_The problem_:
Below are some records. Reproduce them exactly from their first line through the line with "DFT (PBEsol) predicts", inclusive.

═════ Stored data ═════

Computed values

DFT (PBEsol) predicts that Ti₂NbSn(331) surface in Fm-3m has a work function φ of 4.2 eV.

DFT (r2SCAN) predicts that Zn₂SiSe₄ in I-42m has a lattice thermal conductivity along the a axis at 300 K from the Boltzmann transport equation with r2SCAN of 6.40 W/m-K, a component of the lattice thermal conductivity tensor along b at 300 K (DFT-r2SCAN, BTE) of 6.40 W/m-K, a lattice thermal conductivity κ_L in the c direction at 300 K from the phonon BTE with the r2SCAN functional of 9.81 W/m-K, a phonon mean free path at which the normalized cumulative κ_L reaches 0.5 (BTE with r2SCAN, T = 300 K) of 96.7 nm, a directionally averaged lattice thermal conductivity κ_l at 300 K for a monoisotopic composition (Peierls–Boltzmann equation, r2SCAN) of 7.75 W/m-K and a four-phonon contribution to the total scattering rate of heat-carrying phonons at 300 K (BTE, r2SCAN) of 8.9 %.

DFT (r2SCAN) gives Ti₃WN₆ in Cmc2₁ a maximum directional lattice thermal conductivity at 300 K from the Boltzmann transport equation with r2SCAN of 6.54 W/m-K.

hybrid DFT (HSE06) predicts that inverse spinel MgIn₂O₄ in P4₁22 has a calculated direct gap E_g^dir of 3.07 eV.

═════

_Response to this exercise_:
Computed values

DFT (PBEsol) predicts that Ti₂NbSn(331) surface in Fm-3m has a work function φ of 4.2 eV.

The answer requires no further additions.